From the data underneath, reproduce exactly the stretch that begins at the line with "LiPN2 & I-42d" and ends after the line with "InSbS(100) & C2/m".

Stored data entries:
============
Compound & Symmetry & Case & Method & Remark & EA [eV] & expt. \\
\hline
CsDyCdTe$_{3}$(021) & Cmcm & top layer a half layer of Dy, then Te, from the bulk band edges & r²SCAN+rVV10 & 4f levels left out & 2.2 & - \\
SrYScTe$_{4}$(001) & P2/m & top layer a half layer of Sr, then 2 Te, from the bulk band edges & HSE06 & - & 1.7 & - \\
DyAgSe$_{2}$(100) & I4$_{1}$md & top layer DyAgSe$_{2}$, then DyAgSe$_{2}$, from the bulk band edges & HSE06 & 4f levels left out & 3.0 & - \\
AgCd$_{2}$GaS$_{4}$(110) & I-42m & top layer S, then 2 Cd, from the bulk band edges & HSE06 & - & 4.5 & - \\
CuB2S4O16(-111) & P-1 & terminated by 2 O, with B beneath, from the bulk band edges & r2SCAN & - & 6.5 & - \\
La$_{6}$Ti$_{3}$S$_{14}$(01-11) & P3 & top layer La, then 2 S, from the bulk band edges & r2SCAN & - & 3.7 & - \\
Cu3NbSeS3 & R3m & (10-11) surface, ending in half a plane of Cu over 2 S, from the bulk band edges & HSE06 & - & 2.7 & - \\
SrGaH$_{5}$(001) & Pnma & top layer Sr, then 2 H, from the bulk band edges & r2SCAN & - & 0.7 & - \\
C$_{8}$H$_{18}$Cu$_{3}$N$_{12}$O$_{6}$S$_{2}$(1-10) & P-1 & top layer H (out of HN), then a half layer of H, N (out of HN) and H, from the bulk band edges & r²SCAN+rVV10 & - & 4.3 & - \\
Ag$_{3}$NbSe$_{2}$S$_{2}$(111) & Cmm2 & top layer AgSe (out of Ag$_{2}$Se), then AgNbSeS, from the bulk band edges & HSE06 & - & 3.0 & - \\
wurtzite GaSb(11-20) & - & top layer GaSb, then GaSb, from the bulk band edges & r²SCAN+rVV10 & - & 4.0 & GaSb (F-43m): electron affinity 4.08 eV \\
Ba$_{3}$Y$_{2}$O$_{6}$(001) & I4/mmm & top layer O, then Ba, from the bulk band edges & r2SCAN & - & 1.3 & - \\
NbP$_{2}$S$_{8}$(101) & P-4n2 & top layer a half layer of S, then P, from the bulk band edges & r2SCAN & - & 4.0 & - \\
Sr$_{2}$PtHfO$_{6}$(010) & P2$_{1}$/c & top layer 2 O, then Sr$_{2}$PtHfO$_{2}$, from the bulk band edges & HSE06 & - & 2.9 & - \\
CO$_{2}$(001) & P4$_{2}$/mnm & top layer CO$_{2}$, then CO$_{2}$, from the bulk band edges & r²SCAN+rVV10 & - & 1.4 & - \\
anti-Ruddlesden–Popper Ca$_{4}$As$_{2}$O(103) & - & top layer a half layer of Ca, then As, from the bulk band edges & HSE06 & - & 0.4 & - \\
Hf$_{3}$GeO$_{8}$(111) & P-43m & top layer 3 O, then O, from the bulk band edges & HSE06 & - & 2.8 & - \\
PbVO3Cl & Pnma & (101) surface, ending in Cl over Pb, Cl, O and Pb, from the bulk band edges & HSE06 & - & 4.9 & - \\
Sr$_{3}$LaP$_{3}$(210) & P2$_{1}$3 & top layer SrLa, then P, from the bulk band edges & r²SCAN+rVV10 & - & 1.8 & - \\
RuGa3 & P42/mnm & (100) surface, ending in half a plane of Ga over RuGa2, from the bulk band edges & r2SCAN & - & 4.2 & - \\
LiPN2 & I-42d & (110) surface, ending in N over LiP, from the bulk band edges & r2SCAN & - & 2.5 & - \\
CdI2-type VI$_{2}$(10-13) & - & top layer I, then I, V and I, from the bulk band edges & r²SCAN+U+rVV10 & - & 3.5 & - \\
K$_{2}$PtBr$_{4}$(100) & P4/mmm & top layer a half layer of K, then 2 Br, from the bulk band edges & HSE06 & - & 2.5 & - \\
Ca$_{2}$CuFeO$_{3}$S(001) & P4/nmm & top layer a half layer of Cu, then S, from the bulk band edges & HSE06 & - & 3.1 & - \\
NiSi$_{64}$(100) & P-43m & top layer 8 Si, then NiSi$_{8}$, from the bulk band edges & HSE06 & - & 4.0 & - \\
TiTa$_{3}$O$_{6}$(11-20) & R-3 & top layer O, then O (out of TaO$_{2}$), TaO (out of TaO$_{2}$) and TaO, from the bulk band edges & HSE06 & - & 4.2 & - \\
RuSbTe(001) & P2$_{1}$ & top layer Sb, then Te, from the bulk band edges & HSE06 & - & 3.9 & - \\
InSbS(100) & C2/m & top layer S, then Sb, from the bulk band edges & r²SCAN+rVV10 & - & 4.0 & - \\
Ca2Ta2O7 & C2/m & (110) surface, ending in O over O and Ca, from the bulk band edges & r2SCAN & - & 2.3 & - \\
Sr$_{2}$Fe$_{2}$OSe$_{2}$F$_{2}$(103) & I4/mmm & top layer Se, then F, from the bulk band edges & r2SCAN & - & 3.2 & - \\
SrP2 & P21/c & (010) surface, ending in half a plane of Sr over P, from the bulk band edges & HSE06 & - & 1.8 & - \\
BaLaAlO$_{4}$(010) & P2$_{1}$2$_{1}$2$_{1}$ & top layer a half layer of La$_{2}$O$_{2}$, then BaO, pattern: 1 of 2 that end so, from the bulk band edges & r2SCAN & - & -0.7 & - \\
============
Result of the exercise:
LiPN2 & I-42d & (110) surface, ending in N over LiP, from the bulk band edges & r2SCAN & - & 2.5 & - \\
CdI2-type VI$_{2}$(10-13) & - & top layer I, then I, V and I, from the bulk band edges & r²SCAN+U+rVV10 & - & 3.5 & - \\
K$_{2}$PtBr$_{4}$(100) & P4/mmm & top layer a half layer of K, then 2 Br, from the bulk band edges & HSE06 & - & 2.5 & - \\
Ca$_{2}$CuFeO$_{3}$S(001) & P4/nmm & top layer a half layer of Cu, then S, from the bulk band edges & HSE06 & - & 3.1 & - \\
NiSi$_{64}$(100) & P-43m & top layer 8 Si, then NiSi$_{8}$, from the bulk band edges & HSE06 & - & 4.0 & - \\
TiTa$_{3}$O$_{6}$(11-20) & R-3 & top layer O, then O (out of TaO$_{2}$), TaO (out of TaO$_{2}$) and TaO, from the bulk band edges & HSE06 & - & 4.2 & - \\
RuSbTe(001) & P2$_{1}$ & top layer Sb, then Te, from the bulk band edges & HSE06 & - & 3.9 & - \\
InSbS(100) & C2/m & top layer S, then Sb, from the bulk band edges & r²SCAN+rVV10 & - & 4.0 & - \\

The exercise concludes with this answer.